- Exercise requirements -
Please copy exactly the lines from the top of the data through the line containing "hydroxylated HfO₂ (monoclinic)", and nothing else.

- Information provided -

the reaction CH3CHCH2N(CH3)CH3* → CH3N(CH3)CH2CHCH2* + H* on Al-terminated θ-CuAl2(001) by harmonic transition-state theory on RPBE//rev-vdW-DF2 → log10 of the forward rate coefficient in s⁻¹ at 200 °C -2.0, log10 of the forward rate coefficient in s⁻¹ at 300 °C 0.6, log10 of the forward rate coefficient in s⁻¹ at 400 °C 2.5, 300 °C reverse rate constant per site at unit coverages, log10(k/s⁻¹) 4.2
Pca2₁ ZrO₂ with 6.25% Ti on the cation sites, ε = +1% (biaxial), (111) film, Zr₃₀Ti₂O₆₄ SQS supercell, uniform P reversal, spacer and polar layers trading places by HSE06 on r2SCAN+rVV10 geometries → calculated band gap Eg (at the transition state) 4.94 eV
hydroxylated HfO₂ (monoclinic) (1̄11), 2.3 terminal + 2.3 bridging OH/nm^2, reaction O-Hf(NMe2)3* + H2O → O-Hf(NMe2)2(OH)* + HNMe2 (co-reactant's ligand exchange; following O-H* + Hf(NMe2)4 → O-Hf(NMe2)3* + HNMe2; the grafted Hf is bonded to two O of the surface), periodic surface cell, 1.31 nm² by rev-vdW-DF2//r2SCAN+rVV10 (remark: r2SCAN+rVV10 missed its lab check on barriers; the barrier may be largely the molecule's release from another site) → activation energy from the adsorbed state 1.36 eV, ETS relative to separated reactants 0.18 eV, Eb,rev referenced to the adsorbed products 1.04 eV
bare W(110) surface, reaction HfCp(NMe2)3 → Hf(C5H5)(NMe2)2* + NMe2* (HfCp(NMe2)3 = (cyclopentadienyl)tris(dimethylamido)hafnium) at a full inhibitor layer of acetic acid (bound by AcOH → C2H3O2* + ½ H2; 7.4 per nm²), less one molecule per cell,, simulation cell cross-section 1.48 nm² by rev-vdW-DF2//r2SCAN+rVV10 (remark: not checked against measurements; from a constrained structure, not a true saddle; the inhibitors move aside, over an unknown barrier) → ETS relative to the separated reactants 4.92 eV, activation barrier from the adsorbed state 5.34 eV, ΔETS, inhibited minus uninhibited surface, each at its best site 7.30 eV
amorphous InGaZnO4 (cooled at 3 K/ps), Ga atom (neighbours O at 1.81, 1.82, 1.88 and 1.92 Å; nearest metal Zn at 3.05 Å; 2.86 Å from the defect) at interstitial H (charge +1; as a hydroxyl; nearest metals Zn at 2.5 Å, In at 2.6 Å, Ga at 2.9 Å, Zn at 2.9 Å and Zn at 3.1 Å) by r2SCAN ΔSCF (remark: not checked against measurements; a learned potential made the glass; includes a lasting rearrangement of the glass; without the cell's charged background, about 0.2 eV higher per unit of positive charge) → Ga 2p binding energy relative to the average for gallium in the defect-free film 0.05 eV
random zinc-blende InP0.75As0.25 alloy by r²SCAN → a0 5.957 angstrom, average As-In nearest-neighbor distance 2.628 angstrom, average In-P nearest-neighbor distance 2.564 angstrom
gas-phase reaction Sc(Me-amd)3 → Sc(Me-amd)2(CH3) + CH3NCNCH3, Me-amd: N,N'-dimethylacetamidinate by transition-state theory on ωB97M-V//PBE0-D3(BJ) with Lindemann falloff (remark: this method missed its lab check on main-group rates; the saddle lies below the separated products; a bond opens before this saddle, over an unknown barrier) → log₁₀ kub (s⁻¹), upper bound at T = 300 °C and p(N₂) = 100 Pa -9.4
bare TiN(100), C atom (bonded to H, C and S, and to Ti of the surface; one of 2 alike) of intact adsorbed thiophene, coverage 0.86 per nm² by r2SCAN on r2SCAN+rVV10 geometries → ground-state QTAIM charge of C -0.36 e, Bader charge of C with the core hole (hole charge included) -1.10 e, extra electrons in the adsorbate's Bader volumes with the core hole relative to the ground state (overestimate of charge transfer) 0.64
4H-silicon carbide, Al dopant on a Si site (AlSi), 4H host, 0 charge state, spin-1/2 center at the silicon h site, symmetry close to C1 by HSE06 (remark: the cell is far too small for this state; sensitive to the k-mesh) → total aluminum spin population 0.01 electrons, total carbon spin population 0.97 electrons, total silicon spin population 0.02 electrons
an isolated pair of neutral Ca and Ge atoms, lowest electronic state found, relative to the separate atoms by scalar-relativistic ωB97M-V (remark: not checked against measurements) → interaction energy at a separation of 0.2 Å 11712.6 eV, interaction energy at a separation of 0.25 Å 7138.6 eV, interaction energy at a separation of 0.3 Å 4619.1 eV, interaction energy at a separation of 0.35 Å 3160.1 eV, interaction energy at a separation of 0.4 Å 2265.0 eV, interaction energy at a separation of 0.45 Å 1650.1 eV
carbon-doped oxide (SiCOH) with one CH3 for every three Si (amorphous Si₃₀C₁₀O₅₅H₃₀ model), one Cl2 molecule, single-cell bottleneck, center-to-nearest-atom distance 1.67 Å in the pristine glass, closest approach 2.56 Å between Cl and H, evaluated at the transition state by r2SCAN+rVV10 (remark: the glass is a bond-switching model; the top is approximate, as no saddle converged) → highest harmonic frequency of the guest (host atoms fixed) 540 cm⁻¹, 2nd highest harmonic frequency of the guest (host atoms fixed) 130 cm⁻¹, harmonic wavenumber ν̃ of the 3rd highest guest mode in a rigid glass matrix 110 cm⁻¹, harmonic vibrational frequency of the guest's 4th highest mode with the glass atoms frozen 80 cm⁻¹, harmonic vibrational frequency of the guest's 5th highest mode with the glass atoms frozen 50 cm⁻¹
polar orthorhombic (Pca21) ZrO2 with Ge on 3.12% of the cation sites and uncompensated vacancies on 1.56% of the O sites, stress-free, one quasi-random Zr31GeO63 cell, uniform polarization reversal with oxygen crossing the cation planes, through Pbcm by LDA (remark: not checked against measurements) → energy barrier to polarisation reversal, ΔEb 125.3 meV per formula unit, end-point energy difference of the switching path (final minus initial) at fixed dopant arrangement -0.1 meV per formula unit, spontaneous polarization Ps (half the switched charge along c) 67.5 μC/cm²
SiH₃CH₃* → SiH₂CH₃* + H* step on ruthenium/silicon-terminated CsCl-type RuSi(110) by r2SCAN+rVV10//rev-vdW-DF2 (remark: the same calculation in rev-vdW-DF2 missed its lab check; it probably has a faster way to split) → transition-state energy relative to the adsorbed reactant 0.45 eV, transition-state energy relative to the gas-phase reactant -1.41 eV
amorphous In-Zn oxide (In:Zn = 2:1), O atom (bonded to 3 In and 1 Zn; 3.53 Å from the defect) at interstitial H (charge +1; as a hydroxyl; nearest metals Zn at 2.3 Å, In at 2.6 Å, In at 2.6 Å, Zn at 2.6 Å and In at 2.9 Å) by r²SCAN (remark: such values missed their lab check; a learned potential made the glass) → ¹⁷O C_Q 2.44 MHz, EFG tensor asymmetry 0.51
gas-phase dissociation Nb(NtBu)H2 → Nb(NtBu)H + H by CCSD(T)//ωB97X-D3(BJ) (remark: not checked against measurements; some of this molecule's thresholds have a large triples correction) → D_0 3.02 eV
amorphous Ta₂O₅ with 4.7×10¹⁴ OH/cm², reaction O-H* + Ta(NMe2)5 → O-Ta(NMe2)4* + HNMe2 (first ligand exchange), periodic surface cell, 1.27 nm² by ωB97M-V//r2SCAN+rVV10 (remark: r2SCAN+rVV10 missed its lab check on barriers; no saddle was found; one patch of a glass that a learned potential made; the barrier from the intact adsorbed state is unknown) → energetic span δE, max(Ej − Ei) with state j after state i, desorption included 1.05 eV
the reaction CH3C(CH)(CH3)NH2* → CH3C(C)(CH3)NH2* + H* on Mo(110) by RPBE//rev-vdW-DF2 (remark: not checked against measurements) → surface reaction energy ΔE, each adsorbate in its own cell -0.54 eV
hybrid organosilica glass (SiCOH) with CH₂ substituted for one in four bridging oxygens (simulation cell Si₃₂C₁₆O₄₈H₃₂), one HF molecule, energetically preferred site in one glass model, centered 2.26 Å from the nearest atom of the unperturbed network, closest approach H–O at 1.65 Å by rev-vdW-DF2 on r2SCAN+rVV10 geometries (remark: not checked against measurements; the glass is a bond-switching model) → dissolution energy (referenced to the free gas, negative if favorable) -0.56 eV
amorphous In-Ga-Zn oxide (In:Ga:Zn = 3:1:1), Zn atom (bonded to 4 O; 2.35 Å from the defect) at interstitial H (charge -1; as a hydroxyl; nearest metals Zn at 2.3 Å, Zn at 2.5 Å, In at 2.5 Å, In at 2.8 Å and Ga at 3.0 Å) by r²SCAN (remark: not checked against measurements; a learned potential made the glass; metals trap two of the electrons, and in HSE06 such forms are almost never as stable as charge +1; includes a lasting rearrangement of the glass; without the cell's charged background, about 0.2 eV higher per unit of positive charge; with the core hole its sign may differ) → initial-state contribution to the Zn 1s binding energy shift from the average over Zn atoms in the defect-free film 0.30 eV, Zn 1s binding energy shift without final-state effects, relative to the same atom in the absence of the defect 0.46 eV
SiH₃SiHSiH₃ adsorbed on the Co/Si termination of CoSi(100) by optB88-vdW//rev-vdW-DF2 (remark: the same calculation in rev-vdW-DF2 missed its lab check) → energy of formation from SiH₄(g) and H₂(g) -3.07 eV
bond-breaking step CH₃CH₂OH* → CH₃CHOH* + hydrogen adatom on rhodium (111) with a preadsorbed CO density of 9.9 nm⁻², cell cross-section 1.01 nm^2 by harmonic transition-state theory on r2SCAN+rVV10//rev-vdW-DF2 (remark: the same calculation in rev-vdW-DF2 missed its lab check on clean surfaces' barriers; the barrier may be too high, as the path starts above the reactants' lowest state; the barrier may be too low, as DFT didn't follow the whole path; any barrier to entering the layer is left out; the slab's lower magnetic state isn't used) → log10 of the reactive sticking probability at 300 °C, assuming no blocking by the layer -1.4
gaseous NiCpH⁺, rearranged, cation of: (cyclopentadienyl)hydridonickel by ωB97M-V//ωB97X-D3(BJ) → ground state multiplicity M 2
gaseous BrF3 by PBE0-D3(BJ) → shortest centre–ligand Br–F bond length 1.720 angstrom, maximum Br-F distance between the central atom and its ligands 1.810 angstrom, IAO charge on the central Br 1.46 e, QTAIM charge on the central Br 1.61 e
the reaction Cu(cyclo[CH2CH2CHCHCH2CHCHCH])* → Cu* + cyclo[CH2CH2CHCHCH2CHCHCH]* on Cu(111) by rev-vdW-DF2 (remark: DFT didn't follow the whole path) → Cu-C bond length in the transition state (breaking bond) 2.46 angstrom, ν_imag of the transition state (magnitude, slab frozen) 57 cm⁻¹, Q_ads^TS (Bader, net) -0.23 e, ZPE(TS) − ZPE(reactant state) -0.07 eV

- Your response -
the reaction CH3CHCH2N(CH3)CH3* → CH3N(CH3)CH2CHCH2* + H* on Al-terminated θ-CuAl2(001) by harmonic transition-state theory on RPBE//rev-vdW-DF2 → log10 of the forward rate coefficient in s⁻¹ at 200 °C -2.0, log10 of the forward rate coefficient in s⁻¹ at 300 °C 0.6, log10 of the forward rate coefficient in s⁻¹ at 400 °C 2.5, 300 °C reverse rate constant per site at unit coverages, log10(k/s⁻¹) 4.2
Pca2₁ ZrO₂ with 6.25% Ti on the cation sites, ε = +1% (biaxial), (111) film, Zr₃₀Ti₂O₆₄ SQS supercell, uniform P reversal, spacer and polar layers trading places by HSE06 on r2SCAN+rVV10 geometries → calculated band gap Eg (at the transition state) 4.94 eV
hydroxylated HfO₂ (monoclinic) (1̄11), 2.3 terminal + 2.3 bridging OH/nm^2, reaction O-Hf(NMe2)3* + H2O → O-Hf(NMe2)2(OH)* + HNMe2 (co-reactant's ligand exchange; following O-H* + Hf(NMe2)4 → O-Hf(NMe2)3* + HNMe2; the grafted Hf is bonded to two O of the surface), periodic surface cell, 1.31 nm² by rev-vdW-DF2//r2SCAN+rVV10 (remark: r2SCAN+rVV10 missed its lab check on barriers; the barrier may be largely the molecule's release from another site) → activation energy from the adsorbed state 1.36 eV, ETS relative to separated reactants 0.18 eV, Eb,rev referenced to the adsorbed products 1.04 eV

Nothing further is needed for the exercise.